= Task details =
Output all records precisely as written.

Collected data entries
━━━━━━

First-principles data

Ag at the Rh position in cubic Fe1 In1 Rh2 (#225) (substituted fraction x = 1/16) was studied in r2SCAN meta-GGA, where its lattice constant a equals 6.226 Å, its mean distance from the doped site to its 8 nearest neighbours equals 2.732 Å and its change in volume per atom equals 0.951 %.

Within r2SCAN meta-GGA, P substituting for S (8-fold site) in Rb6HgS4 (P63mc) (1 in 16) is found to have a lattice constant a of 10.42 Å, a lattice constant c of 8.011 Å, a mean distance from the doped site to its nearest neighbour of 2.508 Å and a change in volume per atom of 0.669 %.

Simulation summary

## Bi2InSbSe6 (space group Pm)
hybrid DFT (HSE06) results
density: 6.303 g/cm³
mean distance to the nearest neighbour: 2.786 Å
lattice constant a: 7.046 Å
lattice constant b: 4.054 Å
lattice constant c: 10.58 Å
β of the conventional cell: 100.4 °

## TaNbGe2Si2 (space group C2/m)
SOGGA results
formation energy: -0.50 eV per atom

## AgTeO (space group P1), biaxial ε_∥ = -2%, (001) plane
DFT (PBEsol) results
volume: 19.1 Å³ per atom

## Ag3Cu (space group P4/mmm)
rev-vdW-DF2 results
formation energy: 0.05 eV per atom

## aluminium nitride (space group P42/mnm), +2% equibiaxial strain in (110), other strain components zero
DFT (LDA) results
calculated band gap: 3.83 eV
expt.: unstrained AlN (P63mc): band gap 6.02 eV

## Hf2TiSeS5 (space group Cm)
rVV10 results
remark: doubtful: the cell and its end members may not have kept one structure
energy of mixing from Hf2TiS6 and Hf2TiSe6 in the C2/m structure: 2.997 meV/atom

## InGa2Al2N5 (space group R3m)
TM results
hole mass (harmonic mean over directions): 0.552 m_e

## Pt2PdGa (space group Fmmm)
DFT (PBEsol) results
resistivity at 300 K: 21.8 μΩ cm

## chalcopyrite CuBSe2 (space group I-42d), +0.5% biaxial strain in the (001) plane
r²SCAN+D3(BJ) results
calculated band gap: 1.64 eV

## TaW2MoP4 (space group P-6m2)
hybrid DFT (HSE06) results
calculated band gap: 0.00 eV

## Hg5S2Se2Te (space group R3m)
DFT (PBEsol) results
remark: without LO-TO splitting
highest zone-center phonon frequency: 257 cm⁻¹

## MgHgS2 (space group Pmc21)
PET-OMAD-S (machine-learned potential) results
formation energy: -0.80 eV per atom

## NbReS3Se (space group P3m1)
HSE06+D3(BJ) results
density of states within about 0.2 eV of the Fermi level: 0.364 states/eV per atom
spin polarisation near the Fermi level: 51.67 %
largest spin moment on one atom: 0.398 μB

## V2NbRu (space group P4/mmm)
r²SCAN+SOC results
density of states within about 0.4 eV of the Fermi level: 0.627 states/eV per atom

## HfPdGa (space group P-6m2)
DFT (r2SCAN) results
resistivity times mean free path, ρλ (along c): 5.245 10⁻¹⁶ Ω m²

## SrAlSn3 (space group I4mm)
PET-OMAD-S (machine-learned potential) results
remark: doubtful: this method may have relaxed the cell to another structure than the given one
bulk modulus: 45 GPa

## Nb3W (space group Fm-3m)
PET-MAD-S 1.6 (machine-learned potential) results
lowest optical phonon at the zone centre (negative if imaginary): 125.1 cm⁻¹

## CuSnAs2 (space group I-42d)
DFT (PBEsol) results
density of states within about 0.2 eV of the Fermi level: 0.495 states/eV per atom
shear modulus (Hill average): 13.25 GPa
Young's modulus (Hill average): 37.37 GPa
elastic constant C11: 76.21 GPa
elastic constant C12: 67.75 GPa
elastic constant C13: 62.84 GPa

## SrHfAu2 (space group P4/mmm)
DFT (r2SCAN) results
remark: doubtful
mean Fermi velocity: 4.217 10⁵ m/s

## Ti3GaC (space group Cmcm), -1.6% uniaxial strain along [001]
MACE-MPA-0 (machine-learned potential) results
volume: 14.0 Å³ per atom

## FePd3Al4 (space group P4/mmm)
SOGGA results
calculated band gap: 0.00 eV

## TaWMo2Si8 (space group Pmmm)
PET-OMat-S (machine-learned potential) results
remark: without LO-TO splitting
highest zone-center phonon frequency: 423 cm⁻¹

## PbSi4C (space group Imm2), under uniaxial strain of -1.2% in the [010] direction
DFT (r2SCAN) results
remark: doubtful: the k-mesh, or the interpolation on it, may be too coarse
lattice constant a: 3.471 Å
lattice constant c: 17.23 Å
shortest distance from C to its first shell of neighbours: 1.964 Å
longest distance from C to its first shell of neighbours: 1.964 Å

## dihafnium silicide (space group I4/mcm), +2% strain along [110], no Poisson relaxation
DFT (PBEsol) results
calculated band gap: 0.00 eV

Calculated properties

* FePt2Zn (P4/mmm), (110) surface, 9.8 Å film: PBEsol avg. NN distance r_NN 2.591 Å, slab thickness d between the centres of the outermost atoms 8.212 Å, minimum atomic pair distance r_min 2.544 Å
* Hf4SnGe (P4/mcc), (101) surface, 4.2 Å film: SevenNet-0 (machine-learned potential) specific surface energy 1.49 J m⁻²
* (100)-oriented intermetallic Co2NiCu surface (I-4m2), film thickness 5.3 Å: HSE06 magnetic moment 1.21 μ_B/atom
* K2WO3S (C2/m), neutral W vacancy defect (VW), 28-atom supercell, referenced to the pure elements: r2SCAN+rVV10 (remark: doubtful: it includes the strain energy of another functional's geometry) formation enthalpy 3.97 eV
* CuCdZn2O4 (P3m1), F substituting for O (next to 3 Cd and 1 Cu), 6.25% F: r2SCAN a-axis lattice constant 3.279 Å, unit-cell edge length c 11.09 Å, mean distance between the dopant and its 4 nearest neighbours 2.250 Å, volume change per atom 0.916 %
* intermetallic Pd9NiSn2 (P4/mmm), Pd-site Cd (CdPd) (site 2 of 4), Cd doping level: 2.78%: PBEsol (remark: doubtful) total spin magnetic moment of the cell 4.005 Bohr magnetons
* intermetallic Sc4RhCo2Zn (R-3m): PBEsol near-Fermi-level density of states (DOS, window half-width ≈ 0.4 eV) 0.582 states/eV per atom, largest local magnetic moment (spin contribution) 0.000 Bohr magnetons, spin polarization near E_F 1.93 %
* titanium niobium nitride (TiNb2N3) (P-6m2), (11-20) face, film thickness 8.7 Å: PBEsol specific surface energy 3.03 J m⁻²
* CaCuO2 (P4/mmm), Sc substituting for Ca, 1 in 8: LDA (remark: doubtful: it includes the strain energy of another functional's geometry) energy of substitution -1.62 eV
* (010)-oriented Cd4S3Te surface (Cm), film thickness 10.6 Å: vdW-DF3-opt1 EA 4.49 eV
* rhodium platinum germanide (RhPtGe) (F-43m): r2SCAN calculated bandgap 0.00 eV
* (0001)-oriented intermetallic Ta2W3 surface (R-3m), film thickness 13.9 Å: r2SCAN+SOC (remark: doubtful: it includes the strain energy of another functional's geometry) specific surface energy 4.21 J m⁻²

Computed values

La4PTe3 (space group R-3m) | r²SCAN+rVV10 | bulk resistivity times mean free path along the axis where the product is largest 38.4 ×10⁻¹⁶ Ω m²
Sr3V2H2O5 (space group Immm) | DFT-r2SCAN | B0 124 GPa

First-principles data

| compound | space group | functional | result |
|---|---|---|---|
| YbB₂H₈ | P4₂/m, tetragonal | r2SCAN shifted to the HSE06 gap with spin–orbit coupling | n∞ 1.83; high-frequency dielectric constant ε∞ 3.33; refractive index at a wavelength of 589 nm 1.92; birefringence in the long-wavelength limit 0.041; optical anisotropy Δn (589 nm) 0.056; Abbe number (νd) 8.5 |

━━━━━━

= Exercise solution =
First-principles data

Ag at the Rh position in cubic Fe1 In1 Rh2 (#225) (substituted fraction x = 1/16) was studied in r2SCAN meta-GGA, where its lattice constant a equals 6.226 Å, its mean distance from the doped site to its 8 nearest neighbours equals 2.732 Å and its change in volume per atom equals 0.951 %.

Within r2SCAN meta-GGA, P substituting for S (8-fold site) in Rb6HgS4 (P63mc) (1 in 16) is found to have a lattice constant a of 10.42 Å, a lattice constant c of 8.011 Å, a mean distance from the doped site to its nearest neighbour of 2.508 Å and a change in volume per atom of 0.669 %.

Simulation summary

## Bi2InSbSe6 (space group Pm)
hybrid DFT (HSE06) results
density: 6.303 g/cm³
mean distance to the nearest neighbour: 2.786 Å
lattice constant a: 7.046 Å
lattice constant b: 4.054 Å
lattice constant c: 10.58 Å
β of the conventional cell: 100.4 °

## TaNbGe2Si2 (space group C2/m)
SOGGA results
formation energy: -0.50 eV per atom

## AgTeO (space group P1), biaxial ε_∥ = -2%, (001) plane
DFT (PBEsol) results
volume: 19.1 Å³ per atom

## Ag3Cu (space group P4/mmm)
rev-vdW-DF2 results
formation energy: 0.05 eV per atom

## aluminium nitride (space group P42/mnm), +2% equibiaxial strain in (110), other strain components zero
DFT (LDA) results
calculated band gap: 3.83 eV
expt.: unstrained AlN (P63mc): band gap 6.02 eV

## Hf2TiSeS5 (space group Cm)
rVV10 results
remark: doubtful: the cell and its end members may not have kept one structure
energy of mixing from Hf2TiS6 and Hf2TiSe6 in the C2/m structure: 2.997 meV/atom

## InGa2Al2N5 (space group R3m)
TM results
hole mass (harmonic mean over directions): 0.552 m_e

## Pt2PdGa (space group Fmmm)
DFT (PBEsol) results
resistivity at 300 K: 21.8 μΩ cm

## chalcopyrite CuBSe2 (space group I-42d), +0.5% biaxial strain in the (001) plane
r²SCAN+D3(BJ) results
calculated band gap: 1.64 eV

## TaW2MoP4 (space group P-6m2)
hybrid DFT (HSE06) results
calculated band gap: 0.00 eV

## Hg5S2Se2Te (space group R3m)
DFT (PBEsol) results
remark: without LO-TO splitting
highest zone-center phonon frequency: 257 cm⁻¹

## MgHgS2 (space group Pmc21)
PET-OMAD-S (machine-learned potential) results
formation energy: -0.80 eV per atom

## NbReS3Se (space group P3m1)
HSE06+D3(BJ) results
density of states within about 0.2 eV of the Fermi level: 0.364 states/eV per atom
spin polarisation near the Fermi level: 51.67 %
largest spin moment on one atom: 0.398 μB

## V2NbRu (space group P4/mmm)
r²SCAN+SOC results
density of states within about 0.4 eV of the Fermi level: 0.627 states/eV per atom

## HfPdGa (space group P-6m2)
DFT (r2SCAN) results
resistivity times mean free path, ρλ (along c): 5.245 10⁻¹⁶ Ω m²

## SrAlSn3 (space group I4mm)
PET-OMAD-S (machine-learned potential) results
remark: doubtful: this method may have relaxed the cell to another structure than the given one
bulk modulus: 45 GPa

## Nb3W (space group Fm-3m)
PET-MAD-S 1.6 (machine-learned potential) results
lowest optical phonon at the zone centre (negative if imaginary): 125.1 cm⁻¹

## CuSnAs2 (space group I-42d)
DFT (PBEsol) results
density of states within about 0.2 eV of the Fermi level: 0.495 states/eV per atom
shear modulus (Hill average): 13.25 GPa
Young's modulus (Hill average): 37.37 GPa
elastic constant C11: 76.21 GPa
elastic constant C12: 67.75 GPa
elastic constant C13: 62.84 GPa

## SrHfAu2 (space group P4/mmm)
DFT (r2SCAN) results
remark: doubtful
mean Fermi velocity: 4.217 10⁵ m/s

## Ti3GaC (space group Cmcm), -1.6% uniaxial strain along [001]
MACE-MPA-0 (machine-learned potential) results
volume: 14.0 Å³ per atom

## FePd3Al4 (space group P4/mmm)
SOGGA results
calculated band gap: 0.00 eV

## TaWMo2Si8 (space group Pmmm)
PET-OMat-S (machine-learned potential) results
remark: without LO-TO splitting
highest zone-center phonon frequency: 423 cm⁻¹

## PbSi4C (space group Imm2), under uniaxial strain of -1.2% in the [010] direction
DFT (r2SCAN) results
remark: doubtful: the k-mesh, or the interpolation on it, may be too coarse
lattice constant a: 3.471 Å
lattice constant c: 17.23 Å
shortest distance from C to its first shell of neighbours: 1.964 Å
longest distance from C to its first shell of neighbours: 1.964 Å

## dihafnium silicide (space group I4/mcm), +2% strain along [110], no Poisson relaxation
DFT (PBEsol) results
calculated band gap: 0.00 eV

Calculated properties

* FePt2Zn (P4/mmm), (110) surface, 9.8 Å film: PBEsol avg. NN distance r_NN 2.591 Å, slab thickness d between the centres of the outermost atoms 8.212 Å, minimum atomic pair distance r_min 2.544 Å
* Hf4SnGe (P4/mcc), (101) surface, 4.2 Å film: SevenNet-0 (machine-learned potential) specific surface energy 1.49 J m⁻²
* (100)-oriented intermetallic Co2NiCu surface (I-4m2), film thickness 5.3 Å: HSE06 magnetic moment 1.21 μ_B/atom
* K2WO3S (C2/m), neutral W vacancy defect (VW), 28-atom supercell, referenced to the pure elements: r2SCAN+rVV10 (remark: doubtful: it includes the strain energy of another functional's geometry) formation enthalpy 3.97 eV
* CuCdZn2O4 (P3m1), F substituting for O (next to 3 Cd and 1 Cu), 6.25% F: r2SCAN a-axis lattice constant 3.279 Å, unit-cell edge length c 11.09 Å, mean distance between the dopant and its 4 nearest neighbours 2.250 Å, volume change per atom 0.916 %
* intermetallic Pd9NiSn2 (P4/mmm), Pd-site Cd (CdPd) (site 2 of 4), Cd doping level: 2.78%: PBEsol (remark: doubtful) total spin magnetic moment of the cell 4.005 Bohr magnetons
* intermetallic Sc4RhCo2Zn (R-3m): PBEsol near-Fermi-level density of states (DOS, window half-width ≈ 0.4 eV) 0.582 states/eV per atom, largest local magnetic moment (spin contribution) 0.000 Bohr magnetons, spin polarization near E_F 1.93 %
* titanium niobium nitride (TiNb2N3) (P-6m2), (11-20) face, film thickness 8.7 Å: PBEsol specific surface energy 3.03 J m⁻²
* CaCuO2 (P4/mmm), Sc substituting for Ca, 1 in 8: LDA (remark: doubtful: it includes the strain energy of another functional's geometry) energy of substitution -1.62 eV
* (010)-oriented Cd4S3Te surface (Cm), film thickness 10.6 Å: vdW-DF3-opt1 EA 4.49 eV
* rhodium platinum germanide (RhPtGe) (F-43m): r2SCAN calculated bandgap 0.00 eV
* (0001)-oriented intermetallic Ta2W3 surface (R-3m), film thickness 13.9 Å: r2SCAN+SOC (remark: doubtful: it includes the strain energy of another functional's geometry) specific surface energy 4.21 J m⁻²

Computed values

La4PTe3 (space group R-3m) | r²SCAN+rVV10 | bulk resistivity times mean free path along the axis where the product is largest 38.4 ×10⁻¹⁶ Ω m²
Sr3V2H2O5 (space group Immm) | DFT-r2SCAN | B0 124 GPa

First-principles data

| compound | space group | functional | result |
|---|---|---|---|
| YbB₂H₈ | P4₂/m, tetragonal | r2SCAN shifted to the HSE06 gap with spin–orbit coupling | n∞ 1.83; high-frequency dielectric constant ε∞ 3.33; refractive index at a wavelength of 589 nm 1.92; birefringence in the long-wavelength limit 0.041; optical anisotropy Δn (589 nm) 0.056; Abbe number (νd) 8.5 |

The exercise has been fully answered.